• [What to work on]:
All that is wanted is a word-for-word retyping of the lines from the one containing "# Surrogate-model predictions" through the end of the material below.

Records for the exercise: Begin

Predictions of a model fitted to DFT for real and hypothetical materials (not first-principles results)

When the Nb3Rh/Si(110) contact, with H segregation is calculated with ML-r²SCAN, the interface energy is 0.00 J/m².
We ran ML-r2SCAN with HSE06's shift on amorphous As28Si72 (remark: a learned potential made the glass; this method failed a lab check) and found that its predicted Tauc gap is 1.35 eV.
When FeY2Pt intermetallic (#123) is calculated with ML-r²SCAN, the energy of formation is -0.53 eV per atom.
We ran ML-r2SCAN+rVV10 on the (100) face of Cu2S (copper sulfide) (#14) and found that its ionization potential is 4.75 eV.
When amorphous Hf2Dy2O7/GaN is calculated with ML-r2SCAN with hybrid band edges (remark: a learned potential made the glass; this method failed a lab check; 4f levels left out), the electron barrier is 1.68 eV.
When NiSb2 on 3C-SiC(001) is calculated with ML-r2SCAN with HSE06 band edges (remark: this method failed a lab check), the electron barrier is 0.63 eV.
We ran ML-r²SCAN on Zr5Fe4Cu intermetallic (#123) and found that its plasma frequency is 3.46 eV.
When a neutral O vacancy in Cs2Li14Mg8ZrGe7O32 (P3m1) (O-rich) is calculated with ML-HSE, the defect formation energy is 3.79 eV.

Values estimated by a neural network for possibly hypothetical materials (not first-principles results).

| crystal | theory | remark | hole barrier from the first layer into the second [eV] |
|---|---|---|---|
| In0.5Ga0.5As/In0.875Ga0.125P on In0.375Ga0.625As(001) | ML-HSE06+SOC | this method failed a lab check | 0.5 |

Properties predicted by machine learning for materials that may not exist

1. monolayer PtS2 on Ga(010): ML-r2SCAN+rVV10 with HSE06 band edges (remark: this method failed a lab check) Schottky barrier to the conduction band 0.99 eV
2. iron(110)/single-layer germanium monosulfide: ML-r2SCAN+rVV10 with HSE06 band edges (remark: this method failed a lab check) Schottky barrier to the conduction band 1.09 eV
3. nickel ditelluride/single-layer h-BN: ML-r2SCAN+rVV10 with HSE06 band edges (remark: this method failed a lab check) Schottky barrier to the conduction band 3.41 eV
4. aluminum(100)/single-layer titanium trisulfide: ML-r2SCAN+rVV10 with HSE06 band edges (remark: this method failed a lab check) Schottky barrier to the conduction band 0.10 eV
5. indium(001)/single-layer phosphorene: ML-r2SCAN+rVV10 with HSE06 band edges (remark: this method failed a lab check) Schottky barrier to the conduction band 0.35 eV
6. indium(101)/single-layer platinum ditelluride: ML-r2SCAN+rVV10 with HSE06 band edges (remark: this method failed a lab check) Schottky barrier to the conduction band 0.60 eV
7. niobium disulfide/single-layer zirconium disulfide: ML-r2SCAN+rVV10 with HSE06 band edges (remark: this method failed a lab check) Schottky barrier to the conduction band 1.13 eV
8. vanadium ditelluride/single-layer arsenene: ML-r2SCAN+rVV10 with HSE06 band edges (remark: this method failed a lab check) Schottky barrier to the conduction band 1.19 eV
9. zinc(0001)/single-layer WSSe (Se side down): ML-r2SCAN+rVV10 with HSE06 band edges (remark: this method failed a lab check) Schottky barrier to the conduction band 0.84 eV
10. monolayer SnSe2 on VN(100): ML-r2SCAN+rVV10 with HSE06 band edges (remark: this method failed a lab check) Schottky barrier to the conduction band 0.04 eV
11. monolayer BiOBr on VTe2: ML-r2SCAN+rVV10 with HSE06 band edges (remark: this method failed a lab check) Schottky barrier to the conduction band -0.01 eV
12. gold(110)/single-layer lead iodide: ML-r2SCAN+rVV10 with HSE06 band edges (remark: this method failed a lab check) Schottky barrier to the conduction band 0.14 eV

tetragonal samarium indium oxide Sm2InO2 (I4/mmm) was studied in ML-r2SCAN meta-GGA, where its single-crystal elastic constant C12 equals 59 GPa.

Within ML-r2SCAN meta-GGA, hexagonal samarium gold germanide SmAuGe (P63mc) is found to have a single-crystal elastic constant C12 of 94 GPa.

Within ML-r2SCAN meta-GGA, trigonal TiCr2C2H (P-3m1) is found to have a single-crystal elastic constant C12 of 96 GPa.

Sr3YSb3 (P213) was studied in ML-r2SCAN+rVV10, where its single-crystal elastic constant C12 equals 17 GPa.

Within ML-r²SCAN, IrNiSc₂ (space group Fm3̄m) is found to have a plasma frequency of 5.46 eV.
Output of a DFT surrogate for possibly hypothetical materials (not calculations):

| Formula | Symmetry | Case | Method | Remark | Result |
|---|---|---|---|---|---|
| AgLiS | Cmme, #67 | - | ML-r2SCAN | - | average lattice thermal conductivity κ_L at 300 K without isotope scattering (Boltzmann transport equation, r2SCAN) 1.9 W/mK |
| Bi6Mo2O18W | P1, #1 | - | ML-r2SCAN | - | bulk modulus B_0 54 GPa |
| BiTa | I41md, #109 | - | ML-r2SCAN | without LO-TO splitting | ω_max(Γ) 190 cm⁻¹ |
| GdBiTiO6 | P-31c | - | ML-HSE06 | - | predicted E_g 3.3 eV |
| AgBaFSe | P4/nmm, #129 | Mg_Ag defect, at the chemical potential limit most favorable to the defect | ML-r²SCAN with HSE06 band edges | further charges may be stable | defect formation energy at mid-gap 0.9 eV |
| Bi4SSb3 | Pm, #6 | - | ML-r²SCAN+rVV10 | - | modulus of elasticity in shear 14 GPa |
| As2CuRuZr4 | Pm, #6 | - | ML-r2SCAN | - | predicted E_g 0.0 eV |
| Al23GdO48Si6 | Pm, #6 | Va_Gd^{0} defect, Gd-rich growth conditions | ML-r2SCAN | - | defect formation enthalpy ΔH_f 13.6 eV |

Surrogate-model predictions for possibly hypothetical materials (not simulated directly):

Calculations on H37B16Al30C17 glass (density 1.810 g/cm³) with ML-r²SCAN (remark: a learned potential made the glass) yield a total dielectric constant (electronic + ionic) of 8.6.

Calculations on monolayer Sb2Te3 on Ag(100) with ML-r2SCAN+rVV10 yield an unrelaxed work of separation W_sep of 0.85 J/m2.

Calculations on ZnS(110) with a VRh3 overlayer with ML-r²SCAN yield an interface energy E_int of 1.12 J/m2.

With ML-r²SCAN, we obtain for Pa3Ta4Mn2Al9Fe3 (P-62m) an estimated band-gap energy of 0.00 eV.

With ML-r2SCAN and r2SCAN+rVV10, we obtain for Sr2ZnSb2 (Cmc21) an εs of 17.4.

With ML-r²SCAN, we obtain for La2Fe4Al3As (P-4m2) a G-modulus of 37.2 GPa.

Calculations on Ge45Si23Se32 glass with ML-r2SCAN+rVV10 (remark: a learned potential made the glass) yield a Young's modulus of elasticity of 56 GPa.

Calculations on C5H16NO5P (P-1) with ML-r2SCAN+rVV10 yield an effective mass of electrons of 1.00 m_e.

Calculations on Tl2VReGe2WS10 (P-1) with ML-HSE06 yield an estimated band-gap energy of 1.62 eV.

With ML-r2SCAN+rVV10 with HSE06 band edges, we obtain for the Pm-3m CsCl(100)/Amm2 BaTiO3(100) heterojunction a VBO (CsCl relative to BaTiO3) of -0.41 eV.

Calculations on Ba5Bi2Te2S6 (P-3m1) with ML-r2SCAN+rVV10 yield an effective mass of electrons of 0.30 m_e.

Calculations on amorphous Si72Al28 oxynitride with 24% N with an ML model of a learned potential yield a ρ_mass of 2.59 g/cm^3.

# Machine-learning estimates for materials that may not exist

monoclinic C$_{6}$H$_{14}$Mn$_{2}$N$_{2}$O$_{10}$V$_{2}$ (P2$_{1}$/c, no. 14) was studied in ML-r2SCAN+rVV10, where its effective mass of electrons equals 14.2 m_e. Within ML-r2SCAN+rVV10, B14H18Cl2N2 (Pmm2) is found to have an effective mass of electrons of 2.8 m_e. Within ML-r²SCAN, monoclinic Zn$_{2}$MnPb$_{2}$O$_{8}$ (C2/m, no. 12) is found to have an effective mass of electrons of 0.44 m_e. Within ML-r²SCAN, Ba2CaAl2O6 (R-3m) is found to have an effective mass of electrons of 0.48 m_e. Within ML-r2SCAN+U, ZnV3O7 (P-1) is found to have an effective mass of electrons of 6.1 m_e. triclinic NaGaAs (P-1, no. 2) was studied in ML-r2SCAN+rVV10, where its effective mass of electrons equals 0.237 m_e. monoclinic Sr$_{3}$Ga$_{2}$S$_{6}$ (C2/m, no. 12) was studied in ML-r²SCAN, where its effective mass of electrons equals 0.50 m_e. orthorhombic BaAg$_{2}$SnS$_{4}$ (I222, no. 23) was studied in ML-r2SCAN+rVV10, where its effective mass of electrons equals 0.29 m_e. Within ML-r2SCAN, without spin-orbit coupling, over all directions, monoclinic Al$_{5}$Ga$_{6}$Fe$_{3}$Mo$_{3}$N$_{18}$ (Pc, no. 7) is found to have an effective mass of electrons of 4.1 m_e. Within ML-r2SCAN+rVV10, Tc(CO)3(OH)·H2O (I-4) is found to have an effective mass of electrons of 4.7 m_e. Within ML-r2SCAN+rVV10, orthorhombic K$_{3}$TaTe$_{4}$ (Pnma, no. 62) is found to have an effective mass of electrons of 1.56 m_e. Within ML-r2SCAN+rVV10, tetragonal LiCuGa$_{2}$Te$_{4}$ (I-42m, no. 121) is found to have an effective mass of electrons of 0.150 m_e. Within ML-r2SCAN+rVV10, triclinic Si$_{5}$Bi$_{4}$Te$_{5}$O$_{26}$ (P-1, no. 2) is found to have an effective mass of electrons of 1.86 m_e. K4NaPu3O12 (C2/m) was studied in ML-r2SCAN+U, where its effective mass of electrons equals 3.9 m_e. monoclinic Sr$_{6}$Fe$_{3}$CoO$_{12}$ (Pm, no. 6) was studied in ML-r2SCAN+U, where its effective mass of electrons equals 15.8 m_e. Within ML-r²SCAN, Ti$_{8}$Rb$_{3}$KN$_{12}$ (P4$_{3}$32) is found to have an effective mass of electrons of 0.71 m_e.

# Approximate values from a learned model for known or invented materials

PtMg6O8 (Fm-3m), vacancy-mediated Mg self-diffusion, ion charge: 2, path: the easiest by ML-r2SCAN on a learned potential's paths => E_mig 0.88 eV
Y4Si2C (C2/m), C hopping between interstitial positions, path: the easiest by ML-r2SCAN on a learned potential's paths => E_mig 0.99 eV
Ca3Cu2Ga2 (P312), Ca migration by the interstitial mechanism, path: the easiest by ML-r2SCAN on a learned potential's paths => E_mig 0.22 eV
BiSe (Fm-3m), vacancy-mediated Se self-diffusion, path: the easiest by ML-r2SCAN on a learned potential's paths => E_mig 0.70 eV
Estimates, from a fitted model

For each compound: ML-estimated bandgap [electron volts]; ML-estimated bulk modulus [GPa]
Ta2SnS6 | 1.0, 46
HgBr0.01I0.99 | 2.3, 15
TlLaS2 | 2.5, 40
SrTi2PdRu2O11 | 0.66, 140
KYSnS4 | 2.5, 28
ZnHg0.1C1.9O6 | 4.6, 27
cubic Y0.12Nd1.88O3 (Ia-3) | 4.9, 130
Bi(LaO2)3 | 3.2, 100
TaCu2.95Au0.05S4 | 2.8, 45
CeY3S5.4Te0.6 | 1.7, 70
ScTeRh | 0.73, 120
monoclinic LaCuCd0.5Mg0.5Se3 (P2_1/m) | 1.7, 55
triclinic Zr0.95Hf0.05K4S4 (P-1) | 3.1, 21
MnGe0.05Sn0.95Cu2S4 | 1.6, 69
triclinic Ta2Cu3S8 (P-1) | 1.4, 31
Cm In3AsO3 | 1.2, 90
CaH16TlY3Zr | 2.4, 56
Cu0.05Ag0.95CN | 4.0, 27
K2Ga3TlSe6 | 2.1, 23
NaAlSi3W2Se12 | 1.6, 32
orthorhombic SrAg2SnS4 (I222) | 1.6, 40
Cu2Se3O8 | 2.9, 33
LaBiO3 | 2.7, 74
NaMg2P3O10 | 7.9, 80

# Surrogate-model predictions (not calculations)

We ran ML-DFT (r2SCAN) on a (110)-oriented ordered Hf0.125Ti0.875N surface (space group Fm-3m) and found that its adsorption energy of H by r2SCAN is -1.0 eV.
Approximate values from a learned model for materials that may not exist (not calculations).

Crystal  Symmetry  Theory  Estimated bandgap [eV]
SrCuSe₂  P4̄2₁m  ML-HSE  0.00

Records for the exercise: End

• [Written reply]:
# Surrogate-model predictions (not calculations)

We ran ML-DFT (r2SCAN) on a (110)-oriented ordered Hf0.125Ti0.875N surface (space group Fm-3m) and found that its adsorption energy of H by r2SCAN is -1.0 eV.
Approximate values from a learned model for materials that may not exist (not calculations).

Crystal  Symmetry  Theory  Estimated bandgap [eV]
SrCuSe₂  P4̄2₁m  ML-HSE  0.00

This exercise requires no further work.